» **PROBLEM TO WORK ON**
Only lines that contain the word "PBEsol" are to be returned from the data below.

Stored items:
Calculated properties

Q: What does PBEsol give for a neutral Mg-on-Cu antisite in SrMgCu2 [P63/mmc] (32-atom cell)?
A: The density of states within about 0.4 eV of the Fermi level is 0.481 states/eV per atom.

Task: estimate the vdW-DF2 result for ordered Ga0.7Al0.3 [No. 2] (remark: doubtful).
Answer: density of states within about 0.4 eV of the Fermi level 0.347 states/eV per atom

Task: estimate the rVV10 result for V2Pt3Se5Te5 [No. 1].
Answer: density of states within about 0.4 eV of the Fermi level 0.509 states/eV per atom, spin polarisation near the Fermi level 37.27 % and largest spin moment on one atom 1.147 μB

Task: estimate the SOGGA result for HfZrTi4N6 [No. 156].
Answer: density of states within about 0.4 eV of the Fermi level 0.396 states/eV per atom

Q: What does PBEsol give for a Pb_Si center in CaCu6Si2 [No. 123] (1 in 8)?
A: The density of states within about 0.4 eV of the Fermi level is 0.304 states/eV per atom.

Task: estimate the optB88-vdW result for a Vac_Ca^0 center in CaLaPd2As2 [No. 164] (24-atom cell).
Answer: density of states within about 0.4 eV of the Fermi level 0.529 states/eV per atom

Q: What does HSE06 give for a Vac_Sn^0 center in Y2SnC [No. 166] (28-atom cell)?
A: The density of states within about 0.4 eV of the Fermi level is 0.286 states/eV per atom.

Task: estimate the SCAN result for a Sr_i^0 center in Sr4YSe5 [No. 87] (30-atom cell).
Answer: density of states within about 0.4 eV of the Fermi level 0.325 states/eV per atom

Q: What does LDA give for IrZnIn2 [No. 194]?
A: The density of states within about 0.4 eV of the Fermi level is 0.244 states/eV per atom.

Task: estimate the PBEsol result for a N_C^0 center in Mg2Zr4CN [No. 164] (32-atom cell).
Answer: density of states within about 0.4 eV of the Fermi level 0.672 states/eV per atom

Task: estimate the HISS result for a Se_P center in BaIrP [No. 198] (1 in 8).
Answer: density of states within about 0.4 eV of the Fermi level 0.184 states/eV per atom

Q: What does HSE06 give for TaAu4 [I4/mmm]?
A: The density of states within about 0.4 eV of the Fermi level is 0.364 states/eV per atom.

Q: What does HSE06 give for a neutral Mn vacancy (next to 8 Al and 4 Mn) in Mn4GaAl3 [Pmmm] (32-atom cell)?
A: The density of states within about 0.4 eV of the Fermi level is 0.362 states/eV per atom, the spin polarisation near the Fermi level is -35.74 %, the net spin moment of the cell is 51.94 μB and the largest spin moment on one atom is 3.840 μB.

Q: What does BEEF-vdW give for a Cu_Ir^0 center (next to 8 Al, 3 Cu and 3 Ir) in IrNi2CuAl4 [No. 25] (32-atom cell)?
A: The density of states within about 0.4 eV of the Fermi level is 0.323 states/eV per atom.

Task: estimate the r²SCAN result for Ba3MgLa3Se8 [No. 166].
Answer: density of states within about 0.4 eV of the Fermi level 0.254 states/eV per atom

Task: estimate the BEEF-vdW result for a Va_Co^0 center in V6RhCo [No. 200] (32-atom cell).
Answer: density of states within about 0.4 eV of the Fermi level 1.147 states/eV per atom

Q: What does optB88-vdW give for nickel trialuminide [No. 47]?
A: The density of states within about 0.4 eV of the Fermi level is 0.410 states/eV per atom.

Task: estimate the rev-vdW-DF2 result for a neutral Mg vacancy (next to 3 Ir, 7 Mg and 4 Pd) in Mg6IrPd2 [P-3m1] (36-atom cell).
Answer: density of states within about 0.4 eV of the Fermi level 0.344 states/eV per atom

Task: estimate the HSE06 result for SrNiIn [No. 62].
Answer: density of states within about 0.4 eV of the Fermi level 0.448 states/eV per atom

Task: estimate the r²SCAN+rVV10 result for a Mn_Cr center in Zr2Cr3Si [No. 194] (1 in 18).
Answer: density of states within about 0.4 eV of the Fermi level 0.829 states/eV per atom

Task: estimate the SG4 result for VIr3 [Pm-3m].
Answer: density of states within about 0.4 eV of the Fermi level 0.673 states/eV per atom

Task: estimate the PBEsol result for Ga substituting for Al (site 2 of 3) in La2PtPd3Al4 [P-4m2] (1 in 16).
Answer: density of states within about 0.4 eV of the Fermi level 0.731 states/eV per atom

Task: estimate the HISS result for Pd substituting for Rh in LiRhGa2 [Fm-3m] (1 in 8).
Answer: density of states within about 0.4 eV of the Fermi level 0.280 states/eV per atom

Task: estimate the PBEsol result for FePt4Ni7 [No. 2].
Answer: density of states within about 0.4 eV of the Fermi level 1.251 states/eV per atom, spin polarisation near the Fermi level -42.28 % and largest spin moment on one atom 2.917 μB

» **RESPONSE BELOW**
Q: What does PBEsol give for a neutral Mg-on-Cu antisite in SrMgCu2 [P63/mmc] (32-atom cell)?
Q: What does PBEsol give for a Pb_Si center in CaCu6Si2 [No. 123] (1 in 8)?
Task: estimate the PBEsol result for a N_C^0 center in Mg2Zr4CN [No. 164] (32-atom cell).
Task: estimate the PBEsol result for Ga substituting for Al (site 2 of 3) in La2PtPd3Al4 [P-4m2] (1 in 16).
Task: estimate the PBEsol result for FePt4Ni7 [No. 2].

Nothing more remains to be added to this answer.